= WHAT THIS TASK INVOLVES =
Filter this data down to the lines that hold "against", and copy them.

[Stored items]
▼

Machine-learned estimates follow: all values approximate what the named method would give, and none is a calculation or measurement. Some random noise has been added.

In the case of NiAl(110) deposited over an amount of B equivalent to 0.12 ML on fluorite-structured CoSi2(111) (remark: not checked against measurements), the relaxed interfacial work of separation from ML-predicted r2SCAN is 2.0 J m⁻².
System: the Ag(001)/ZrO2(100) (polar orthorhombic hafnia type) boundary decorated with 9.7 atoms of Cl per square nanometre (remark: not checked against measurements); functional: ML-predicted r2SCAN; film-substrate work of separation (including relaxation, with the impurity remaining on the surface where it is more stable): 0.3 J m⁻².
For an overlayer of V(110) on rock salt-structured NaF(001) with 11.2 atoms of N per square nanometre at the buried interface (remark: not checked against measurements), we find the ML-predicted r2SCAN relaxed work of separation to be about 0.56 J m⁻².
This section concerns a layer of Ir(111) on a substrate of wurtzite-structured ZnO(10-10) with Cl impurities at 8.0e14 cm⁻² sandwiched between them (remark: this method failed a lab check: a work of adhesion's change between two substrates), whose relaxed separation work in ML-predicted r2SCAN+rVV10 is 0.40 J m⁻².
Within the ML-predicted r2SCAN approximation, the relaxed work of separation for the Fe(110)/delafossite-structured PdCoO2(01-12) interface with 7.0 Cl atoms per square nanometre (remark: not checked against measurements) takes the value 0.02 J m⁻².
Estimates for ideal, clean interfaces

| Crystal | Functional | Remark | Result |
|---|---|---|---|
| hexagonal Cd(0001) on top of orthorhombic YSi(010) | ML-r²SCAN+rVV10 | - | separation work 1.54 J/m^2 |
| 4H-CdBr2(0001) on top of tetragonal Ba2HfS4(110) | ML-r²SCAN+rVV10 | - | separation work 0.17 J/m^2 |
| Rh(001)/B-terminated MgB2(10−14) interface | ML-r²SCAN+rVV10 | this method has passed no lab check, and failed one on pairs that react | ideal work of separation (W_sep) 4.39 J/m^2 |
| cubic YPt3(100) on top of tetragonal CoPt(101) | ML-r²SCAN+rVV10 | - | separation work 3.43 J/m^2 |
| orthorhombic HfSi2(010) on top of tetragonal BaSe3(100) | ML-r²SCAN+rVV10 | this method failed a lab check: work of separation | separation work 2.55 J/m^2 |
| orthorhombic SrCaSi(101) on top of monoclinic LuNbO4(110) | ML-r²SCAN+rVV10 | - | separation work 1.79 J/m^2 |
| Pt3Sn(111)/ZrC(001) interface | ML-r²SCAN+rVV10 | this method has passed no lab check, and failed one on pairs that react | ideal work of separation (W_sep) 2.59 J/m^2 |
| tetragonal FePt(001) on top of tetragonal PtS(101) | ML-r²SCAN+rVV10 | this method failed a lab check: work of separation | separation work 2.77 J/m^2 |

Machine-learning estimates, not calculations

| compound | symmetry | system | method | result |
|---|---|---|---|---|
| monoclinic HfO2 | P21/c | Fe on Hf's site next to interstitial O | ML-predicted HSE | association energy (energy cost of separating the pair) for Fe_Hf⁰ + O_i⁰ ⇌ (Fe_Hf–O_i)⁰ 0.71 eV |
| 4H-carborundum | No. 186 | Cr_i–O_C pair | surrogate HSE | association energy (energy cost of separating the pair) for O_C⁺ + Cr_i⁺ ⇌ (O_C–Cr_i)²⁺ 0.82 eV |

▲

= RESPONSE =
In the case of NiAl(110) deposited over an amount of B equivalent to 0.12 ML on fluorite-structured CoSi2(111) (remark: not checked against measurements), the relaxed interfacial work of separation from ML-predicted r2SCAN is 2.0 J m⁻².
System: the Ag(001)/ZrO2(100) (polar orthorhombic hafnia type) boundary decorated with 9.7 atoms of Cl per square nanometre (remark: not checked against measurements); functional: ML-predicted r2SCAN; film-substrate work of separation (including relaxation, with the impurity remaining on the surface where it is more stable): 0.3 J m⁻².
For an overlayer of V(110) on rock salt-structured NaF(001) with 11.2 atoms of N per square nanometre at the buried interface (remark: not checked against measurements), we find the ML-predicted r2SCAN relaxed work of separation to be about 0.56 J m⁻².
Within the ML-predicted r2SCAN approximation, the relaxed work of separation for the Fe(110)/delafossite-structured PdCoO2(01-12) interface with 7.0 Cl atoms per square nanometre (remark: not checked against measurements) takes the value 0.02 J m⁻².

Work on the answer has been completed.